*The task*
Give the line containing "t_film = 5.1" again, exactly, along with all later lines of the entries, through the last one.

%%

{"formula": "Sr2AgGa", "sg": "Amm2", "xc": "OFR2", "DOS near EF (about ±0.4 eV) [states/eV per atom]": 0.796}
{"formula": "K₂MnF₅", "sg": "P4/mmm, tetragonal", "xc": "HSE06", "remark": "not the ground state", "calculated bandgap energy [eV]": 2.93}
{"formula": "InAl₃P₂Sb₂", "sg": "Cm, monoclinic", "xc": "r²SCAN", "average electron effective mass [m_0]": 0.14}
{"formula": "Rb₂AcOsO₆", "sg": "Fm3̄m, cubic", "case": "Ba at the Rb position, 1/8 substitution", "xc": "HSE06", "DOS near EF (about ±0.4 eV) [states/eV per atom]": 0.488}
{"formula": "Ca₂Cu₂PAs", "sg": "P6̄m2, hexagonal", "case": "(112̄0) slab, t_film = 6.1 Å", "xc": "N12-SX", "electron affinity [eV]": 3.16}
{"formula": "In₄Ga₃P₂As₅", "sg": "R3m, rhombohedral", "case": "neutral missing As atom (site 1 of 5), 42-atom host supercell, chemical potentials taken from the elemental phases", "xc": "LDA", "remark": "doubtful: it includes the strain energy of another functional's geometry", "ΔEf [eV]": 2.40}
{"formula": "CsAgTeS3", "sg": "P21/c", "case": "(001) surface, 4.1 Å film", "xc": "PBEsol", "IP [eV]": 4.34}
{"formula": "K₂Ag₂GeSe₄", "sg": "Fddd, orthorhombic", "case": "Ra at the K position, 1/8 substitution", "xc": "r²SCAN", "length of lattice vector a [Å]": 6.581, "length of lattice vector b [Å]": 13.89, "c-axis lattice parameter [Å]": 22.25, "average distance from the dopant site to its 17 nearest neighbors [Å]": 3.875, "ΔV/V (per-atom volumes) [%]": 0.917}
{"formula": "Fr₂NiO₂", "sg": "I4/mmm, tetragonal", "case": "F at the O position, 1/10 substitution", "xc": "r²SCAN", "length of lattice vector a [Å]": 4.487, "c-axis lattice parameter [Å]": 13.85, "average distance from the dopant site to its nearest neighbor [Å]": 1.839, "ΔV/V (per-atom volumes) [%]": -0.216}
{"formula": "In₃Ga₃As₄Sb₂", "sg": "Pmm2, orthorhombic", "xc": "HSE06", "calculated width of the largest electronic gap close to EF [eV]": 0.242, "calculated electronic gap between occupied and empty levels [eV]": 0.242}
{"formula": "AgCu9", "sg": "Cmmm", "case": "neutral Ag vacancy, 50-atom cell", "xc": "HSE06", "DOS near EF (about ±0.4 eV) [states/eV per atom]": 0.206}
{"formula": "Ti₂VGe₂", "sg": "P4/mbm, tetragonal", "case": "(100) slab, t_film = 13.1 Å", "xc": "PBEsol", "E_surf [J/m²]": 2.51}
{"formula": "Ag5In2Sn2", "sg": "P-1", "case": "(010) surface, 20.3 Å film", "xc": "PET-OMAD-S (machine-learned potential)", "E_surf [J/m²]": 0.64}
{"formula": "Hg₅ZnTe₆", "sg": "P3m1, trigonal", "case": "neutral missing Hg atom (site 5 of 5), 48-atom host supercell, chemical potentials taken from the elemental phases", "xc": "r²SCAN", "ΔEf [eV]": 1.57}
{"formula": "IrCo₄Ni₃", "sg": "P3m1, trigonal", "case": "(112̄0) slab, t_film = 5.1 Å", "xc": "PBEsol", "magnetic moment [μB per atom]": 1.13}
{"formula": "ZnPbSe2", "sg": "P4/mmm", "xc": "HSE06", "bulk modulus [GPa]": 57}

%%

*Response to this exercise*
{"formula": "IrCo₄Ni₃", "sg": "P3m1, trigonal", "case": "(112̄0) slab, t_film = 5.1 Å", "xc": "PBEsol", "magnetic moment [μB per atom]": 1.13}
{"formula": "ZnPbSe2", "sg": "P4/mmm", "xc": "HSE06", "bulk modulus [GPa]": 57}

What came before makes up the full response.